### [PROBLEM DESCRIPTION]
With both ends included, repeat exactly the lines of the entries below from the one containing "cubic Sc4SeS3 (Pm-3m)" down to the one containing "-0.99 eV per atom.", and no others.

---------- SUPPLIED MATERIAL

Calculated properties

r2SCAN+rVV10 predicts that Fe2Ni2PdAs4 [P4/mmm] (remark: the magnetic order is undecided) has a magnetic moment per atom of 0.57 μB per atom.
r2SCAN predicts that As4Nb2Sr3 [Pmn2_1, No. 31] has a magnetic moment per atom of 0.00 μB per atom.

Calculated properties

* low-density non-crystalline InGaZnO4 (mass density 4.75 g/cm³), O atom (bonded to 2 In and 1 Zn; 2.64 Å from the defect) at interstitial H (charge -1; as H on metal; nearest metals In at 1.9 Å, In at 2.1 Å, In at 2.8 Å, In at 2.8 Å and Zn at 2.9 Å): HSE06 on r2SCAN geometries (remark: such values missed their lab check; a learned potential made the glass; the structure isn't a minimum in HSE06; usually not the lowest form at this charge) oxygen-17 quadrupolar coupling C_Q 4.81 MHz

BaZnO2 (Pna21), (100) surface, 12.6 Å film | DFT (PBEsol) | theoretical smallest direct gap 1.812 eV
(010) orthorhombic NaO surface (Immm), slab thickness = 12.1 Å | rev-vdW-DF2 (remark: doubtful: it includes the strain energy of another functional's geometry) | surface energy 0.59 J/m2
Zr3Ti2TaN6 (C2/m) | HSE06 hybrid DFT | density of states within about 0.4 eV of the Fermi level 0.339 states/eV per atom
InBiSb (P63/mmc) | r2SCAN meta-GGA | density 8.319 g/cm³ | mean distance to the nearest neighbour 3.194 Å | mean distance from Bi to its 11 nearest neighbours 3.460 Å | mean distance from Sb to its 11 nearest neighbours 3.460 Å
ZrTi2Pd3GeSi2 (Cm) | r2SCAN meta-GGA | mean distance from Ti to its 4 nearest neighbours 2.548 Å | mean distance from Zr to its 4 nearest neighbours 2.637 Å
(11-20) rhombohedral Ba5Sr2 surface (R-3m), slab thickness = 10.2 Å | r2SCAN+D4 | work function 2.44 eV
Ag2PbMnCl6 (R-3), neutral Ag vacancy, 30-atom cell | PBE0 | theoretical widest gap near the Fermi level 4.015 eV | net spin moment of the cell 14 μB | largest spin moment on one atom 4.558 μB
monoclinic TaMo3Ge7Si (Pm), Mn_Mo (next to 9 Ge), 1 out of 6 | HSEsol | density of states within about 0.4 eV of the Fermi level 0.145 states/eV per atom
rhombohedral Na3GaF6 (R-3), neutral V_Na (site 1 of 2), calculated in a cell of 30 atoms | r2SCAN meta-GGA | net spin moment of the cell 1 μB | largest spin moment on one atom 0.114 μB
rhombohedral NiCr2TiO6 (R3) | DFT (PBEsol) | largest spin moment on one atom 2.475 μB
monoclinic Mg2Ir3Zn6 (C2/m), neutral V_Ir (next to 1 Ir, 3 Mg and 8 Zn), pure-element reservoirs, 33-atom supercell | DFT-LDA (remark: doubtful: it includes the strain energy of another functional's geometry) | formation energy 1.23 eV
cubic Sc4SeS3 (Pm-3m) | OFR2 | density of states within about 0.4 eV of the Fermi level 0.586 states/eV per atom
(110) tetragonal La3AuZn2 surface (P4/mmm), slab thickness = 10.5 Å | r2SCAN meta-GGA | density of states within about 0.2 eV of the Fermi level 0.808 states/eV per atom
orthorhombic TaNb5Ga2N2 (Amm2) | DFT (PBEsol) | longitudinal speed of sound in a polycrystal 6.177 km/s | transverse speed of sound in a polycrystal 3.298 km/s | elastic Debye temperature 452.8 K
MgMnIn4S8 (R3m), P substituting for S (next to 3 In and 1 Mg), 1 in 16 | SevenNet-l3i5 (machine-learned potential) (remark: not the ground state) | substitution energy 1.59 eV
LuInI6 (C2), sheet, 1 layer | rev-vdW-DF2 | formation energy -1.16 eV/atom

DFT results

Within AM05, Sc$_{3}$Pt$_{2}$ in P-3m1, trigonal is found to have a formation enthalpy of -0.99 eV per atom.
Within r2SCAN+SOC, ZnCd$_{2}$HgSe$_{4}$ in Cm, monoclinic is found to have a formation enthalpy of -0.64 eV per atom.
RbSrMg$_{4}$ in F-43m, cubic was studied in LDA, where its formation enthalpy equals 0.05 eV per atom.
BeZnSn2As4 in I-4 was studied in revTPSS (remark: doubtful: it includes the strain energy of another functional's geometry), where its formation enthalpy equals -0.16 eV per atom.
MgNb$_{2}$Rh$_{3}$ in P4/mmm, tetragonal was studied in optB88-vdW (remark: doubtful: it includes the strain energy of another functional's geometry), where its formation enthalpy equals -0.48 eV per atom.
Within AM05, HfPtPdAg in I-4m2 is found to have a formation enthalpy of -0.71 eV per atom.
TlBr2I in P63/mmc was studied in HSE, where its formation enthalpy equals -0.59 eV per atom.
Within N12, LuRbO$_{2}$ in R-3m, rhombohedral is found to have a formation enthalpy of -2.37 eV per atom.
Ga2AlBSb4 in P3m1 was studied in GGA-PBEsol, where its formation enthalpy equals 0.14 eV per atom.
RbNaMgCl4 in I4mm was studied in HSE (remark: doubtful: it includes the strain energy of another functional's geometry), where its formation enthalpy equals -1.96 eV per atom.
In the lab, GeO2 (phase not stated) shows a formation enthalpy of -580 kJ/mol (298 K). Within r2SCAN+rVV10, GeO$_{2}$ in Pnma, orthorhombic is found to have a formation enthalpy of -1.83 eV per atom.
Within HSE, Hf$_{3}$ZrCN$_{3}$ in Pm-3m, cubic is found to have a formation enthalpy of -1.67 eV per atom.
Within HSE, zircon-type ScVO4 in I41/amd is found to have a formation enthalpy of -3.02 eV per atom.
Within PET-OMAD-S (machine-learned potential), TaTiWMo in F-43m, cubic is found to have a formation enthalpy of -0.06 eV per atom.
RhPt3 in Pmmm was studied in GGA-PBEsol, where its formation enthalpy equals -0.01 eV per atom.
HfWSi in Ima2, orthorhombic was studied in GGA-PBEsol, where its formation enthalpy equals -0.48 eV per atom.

--------------------

### [EXERCISE OUTPUT]
cubic Sc4SeS3 (Pm-3m) | OFR2 | density of states within about 0.4 eV of the Fermi level 0.586 states/eV per atom
(110) tetragonal La3AuZn2 surface (P4/mmm), slab thickness = 10.5 Å | r2SCAN meta-GGA | density of states within about 0.2 eV of the Fermi level 0.808 states/eV per atom
orthorhombic TaNb5Ga2N2 (Amm2) | DFT (PBEsol) | longitudinal speed of sound in a polycrystal 6.177 km/s | transverse speed of sound in a polycrystal 3.298 km/s | elastic Debye temperature 452.8 K
MgMnIn4S8 (R3m), P substituting for S (next to 3 In and 1 Mg), 1 in 16 | SevenNet-l3i5 (machine-learned potential) (remark: not the ground state) | substitution energy 1.59 eV
LuInI6 (C2), sheet, 1 layer | rev-vdW-DF2 | formation energy -1.16 eV/atom

DFT results

Within AM05, Sc$_{3}$Pt$_{2}$ in P-3m1, trigonal is found to have a formation enthalpy of -0.99 eV per atom.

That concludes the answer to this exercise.